Exercise requirements ▸ Extract exactly those lines that lie between the start of the material and the line with "Property: binding energy", including both boundary lines and no others.

Entries provided ▸
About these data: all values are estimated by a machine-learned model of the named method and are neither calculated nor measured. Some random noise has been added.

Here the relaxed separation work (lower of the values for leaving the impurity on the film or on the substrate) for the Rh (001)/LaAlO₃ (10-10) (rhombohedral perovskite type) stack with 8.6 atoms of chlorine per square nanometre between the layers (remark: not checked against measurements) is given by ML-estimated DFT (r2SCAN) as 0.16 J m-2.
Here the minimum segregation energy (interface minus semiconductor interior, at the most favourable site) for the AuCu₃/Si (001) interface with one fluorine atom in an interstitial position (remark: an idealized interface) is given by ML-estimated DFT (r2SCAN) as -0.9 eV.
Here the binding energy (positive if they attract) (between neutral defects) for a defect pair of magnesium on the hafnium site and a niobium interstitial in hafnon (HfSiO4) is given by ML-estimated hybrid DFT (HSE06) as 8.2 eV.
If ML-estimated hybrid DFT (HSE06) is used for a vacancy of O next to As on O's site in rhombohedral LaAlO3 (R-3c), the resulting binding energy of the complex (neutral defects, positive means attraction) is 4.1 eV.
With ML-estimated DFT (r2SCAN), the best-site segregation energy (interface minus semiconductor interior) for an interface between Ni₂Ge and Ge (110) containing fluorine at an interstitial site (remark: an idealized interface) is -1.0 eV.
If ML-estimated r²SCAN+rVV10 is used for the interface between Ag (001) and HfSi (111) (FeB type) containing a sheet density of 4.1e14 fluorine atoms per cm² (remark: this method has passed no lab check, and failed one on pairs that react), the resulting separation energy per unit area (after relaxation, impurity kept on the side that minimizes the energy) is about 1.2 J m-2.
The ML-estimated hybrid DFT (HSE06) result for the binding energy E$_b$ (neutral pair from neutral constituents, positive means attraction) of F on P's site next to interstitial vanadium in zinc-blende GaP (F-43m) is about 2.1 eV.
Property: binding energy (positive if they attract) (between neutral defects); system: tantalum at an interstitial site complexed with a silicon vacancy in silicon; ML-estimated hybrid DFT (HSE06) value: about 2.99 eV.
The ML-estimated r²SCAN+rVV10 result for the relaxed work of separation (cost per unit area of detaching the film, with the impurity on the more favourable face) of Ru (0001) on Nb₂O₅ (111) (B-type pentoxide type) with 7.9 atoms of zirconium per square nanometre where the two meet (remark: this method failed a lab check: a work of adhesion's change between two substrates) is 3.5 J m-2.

Answer for this exercise ▸
About these data: all values are estimated by a machine-learned model of the named method and are neither calculated nor measured. Some random noise has been added.

Here the relaxed separation work (lower of the values for leaving the impurity on the film or on the substrate) for the Rh (001)/LaAlO₃ (10-10) (rhombohedral perovskite type) stack with 8.6 atoms of chlorine per square nanometre between the layers (remark: not checked against measurements) is given by ML-estimated DFT (r2SCAN) as 0.16 J m-2.
Here the minimum segregation energy (interface minus semiconductor interior, at the most favourable site) for the AuCu₃/Si (001) interface with one fluorine atom in an interstitial position (remark: an idealized interface) is given by ML-estimated DFT (r2SCAN) as -0.9 eV.
Here the binding energy (positive if they attract) (between neutral defects) for a defect pair of magnesium on the hafnium site and a niobium interstitial in hafnon (HfSiO4) is given by ML-estimated hybrid DFT (HSE06) as 8.2 eV.
If ML-estimated hybrid DFT (HSE06) is used for a vacancy of O next to As on O's site in rhombohedral LaAlO3 (R-3c), the resulting binding energy of the complex (neutral defects, positive means attraction) is 4.1 eV.
With ML-estimated DFT (r2SCAN), the best-site segregation energy (interface minus semiconductor interior) for an interface between Ni₂Ge and Ge (110) containing fluorine at an interstitial site (remark: an idealized interface) is -1.0 eV.
If ML-estimated r²SCAN+rVV10 is used for the interface between Ag (001) and HfSi (111) (FeB type) containing a sheet density of 4.1e14 fluorine atoms per cm² (remark: this method has passed no lab check, and failed one on pairs that react), the resulting separation energy per unit area (after relaxation, impurity kept on the side that minimizes the energy) is about 1.2 J m-2.
The ML-estimated hybrid DFT (HSE06) result for the binding energy E$_b$ (neutral pair from neutral constituents, positive means attraction) of F on P's site next to interstitial vanadium in zinc-blende GaP (F-43m) is about 2.1 eV.
Property: binding energy (positive if they attract) (between neutral defects); system: tantalum at an interstitial site complexed with a silicon vacancy in silicon; ML-estimated hybrid DFT (HSE06) value: about 2.99 eV.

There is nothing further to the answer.